■ **What you need to do**
Return exactly the span that opens with the line containing "VC₅S₄Cl₄ = -0.21, 530" and closes with the final line of the records, both included.

Stored data entries:
BEGIN
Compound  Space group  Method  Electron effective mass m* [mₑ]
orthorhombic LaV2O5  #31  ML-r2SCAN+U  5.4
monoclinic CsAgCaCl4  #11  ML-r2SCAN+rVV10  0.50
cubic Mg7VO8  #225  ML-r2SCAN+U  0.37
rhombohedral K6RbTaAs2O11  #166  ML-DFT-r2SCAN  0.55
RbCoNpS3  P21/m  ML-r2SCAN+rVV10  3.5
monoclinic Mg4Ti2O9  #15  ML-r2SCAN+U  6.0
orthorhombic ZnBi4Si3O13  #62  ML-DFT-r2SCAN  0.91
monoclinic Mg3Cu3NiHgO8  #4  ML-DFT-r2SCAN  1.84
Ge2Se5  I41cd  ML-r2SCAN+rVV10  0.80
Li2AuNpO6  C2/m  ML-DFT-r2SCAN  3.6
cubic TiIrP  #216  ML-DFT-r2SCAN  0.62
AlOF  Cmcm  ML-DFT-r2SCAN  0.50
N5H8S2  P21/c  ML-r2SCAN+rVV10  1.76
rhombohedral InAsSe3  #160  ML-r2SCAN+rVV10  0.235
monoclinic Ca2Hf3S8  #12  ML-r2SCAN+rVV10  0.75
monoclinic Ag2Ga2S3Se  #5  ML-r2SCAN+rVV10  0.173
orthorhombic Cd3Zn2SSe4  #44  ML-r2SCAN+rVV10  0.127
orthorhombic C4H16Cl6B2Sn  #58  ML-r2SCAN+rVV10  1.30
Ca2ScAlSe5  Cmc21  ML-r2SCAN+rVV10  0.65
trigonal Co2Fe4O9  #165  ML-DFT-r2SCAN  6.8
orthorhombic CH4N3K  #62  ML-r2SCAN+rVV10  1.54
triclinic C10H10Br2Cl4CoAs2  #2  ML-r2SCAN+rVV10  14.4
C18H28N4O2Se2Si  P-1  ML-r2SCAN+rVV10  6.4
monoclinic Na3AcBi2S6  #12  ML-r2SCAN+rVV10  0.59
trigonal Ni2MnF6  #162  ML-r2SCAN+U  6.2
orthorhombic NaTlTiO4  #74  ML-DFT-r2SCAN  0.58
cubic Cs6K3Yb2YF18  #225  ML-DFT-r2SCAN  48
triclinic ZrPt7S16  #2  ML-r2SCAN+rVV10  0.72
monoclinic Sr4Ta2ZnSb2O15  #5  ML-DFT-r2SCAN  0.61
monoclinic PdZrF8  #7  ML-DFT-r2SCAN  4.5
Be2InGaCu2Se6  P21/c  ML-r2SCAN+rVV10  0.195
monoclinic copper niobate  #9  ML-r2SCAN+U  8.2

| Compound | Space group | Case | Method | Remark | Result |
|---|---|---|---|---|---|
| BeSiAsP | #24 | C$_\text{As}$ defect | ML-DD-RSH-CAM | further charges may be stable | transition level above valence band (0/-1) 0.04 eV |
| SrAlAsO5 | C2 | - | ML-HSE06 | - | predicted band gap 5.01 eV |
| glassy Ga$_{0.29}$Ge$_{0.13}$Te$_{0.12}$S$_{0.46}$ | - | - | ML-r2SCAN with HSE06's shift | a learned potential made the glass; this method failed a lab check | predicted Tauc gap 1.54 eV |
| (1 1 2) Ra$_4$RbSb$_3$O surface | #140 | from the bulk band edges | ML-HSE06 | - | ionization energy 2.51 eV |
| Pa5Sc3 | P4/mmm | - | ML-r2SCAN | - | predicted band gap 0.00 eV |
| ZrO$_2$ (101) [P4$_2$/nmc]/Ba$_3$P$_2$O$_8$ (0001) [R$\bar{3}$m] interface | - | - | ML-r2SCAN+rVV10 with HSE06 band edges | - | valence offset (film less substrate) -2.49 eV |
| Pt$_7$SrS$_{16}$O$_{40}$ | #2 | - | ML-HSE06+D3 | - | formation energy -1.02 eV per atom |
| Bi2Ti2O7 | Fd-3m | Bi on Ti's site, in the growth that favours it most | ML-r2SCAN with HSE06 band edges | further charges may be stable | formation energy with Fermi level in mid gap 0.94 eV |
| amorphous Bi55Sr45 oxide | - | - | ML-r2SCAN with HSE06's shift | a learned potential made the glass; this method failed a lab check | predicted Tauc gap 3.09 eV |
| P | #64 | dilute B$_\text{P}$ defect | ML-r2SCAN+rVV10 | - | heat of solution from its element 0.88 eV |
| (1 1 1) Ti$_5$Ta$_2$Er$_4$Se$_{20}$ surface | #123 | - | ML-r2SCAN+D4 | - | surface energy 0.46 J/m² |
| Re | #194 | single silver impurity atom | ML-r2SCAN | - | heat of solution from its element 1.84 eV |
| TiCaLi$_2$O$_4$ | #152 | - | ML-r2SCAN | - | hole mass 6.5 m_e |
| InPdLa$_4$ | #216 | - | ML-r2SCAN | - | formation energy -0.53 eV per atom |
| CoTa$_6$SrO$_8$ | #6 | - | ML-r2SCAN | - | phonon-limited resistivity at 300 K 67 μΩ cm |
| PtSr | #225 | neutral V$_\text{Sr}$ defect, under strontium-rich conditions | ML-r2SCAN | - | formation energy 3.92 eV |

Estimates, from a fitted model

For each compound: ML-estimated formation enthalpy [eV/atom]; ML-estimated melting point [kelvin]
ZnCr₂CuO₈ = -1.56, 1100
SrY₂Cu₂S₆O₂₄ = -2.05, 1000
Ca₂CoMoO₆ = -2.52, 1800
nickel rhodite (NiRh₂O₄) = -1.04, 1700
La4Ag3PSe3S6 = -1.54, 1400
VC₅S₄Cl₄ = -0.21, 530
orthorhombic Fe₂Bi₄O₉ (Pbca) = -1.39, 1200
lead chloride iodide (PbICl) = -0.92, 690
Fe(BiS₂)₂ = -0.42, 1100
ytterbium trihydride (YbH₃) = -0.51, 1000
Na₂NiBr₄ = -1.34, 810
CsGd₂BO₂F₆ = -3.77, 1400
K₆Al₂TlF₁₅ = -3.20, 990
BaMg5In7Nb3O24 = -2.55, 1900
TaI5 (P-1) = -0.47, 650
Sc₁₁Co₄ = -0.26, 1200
END
■ **Result of the task**
VC₅S₄Cl₄ = -0.21, 530
orthorhombic Fe₂Bi₄O₉ (Pbca) = -1.39, 1200
lead chloride iodide (PbICl) = -0.92, 690
Fe(BiS₂)₂ = -0.42, 1100
ytterbium trihydride (YbH₃) = -0.51, 1000
Na₂NiBr₄ = -1.34, 810
CsGd₂BO₂F₆ = -3.77, 1400
K₆Al₂TlF₁₅ = -3.20, 990
BaMg5In7Nb3O24 = -2.55, 1900
TaI5 (P-1) = -0.47, 650
Sc₁₁Co₄ = -0.26, 1200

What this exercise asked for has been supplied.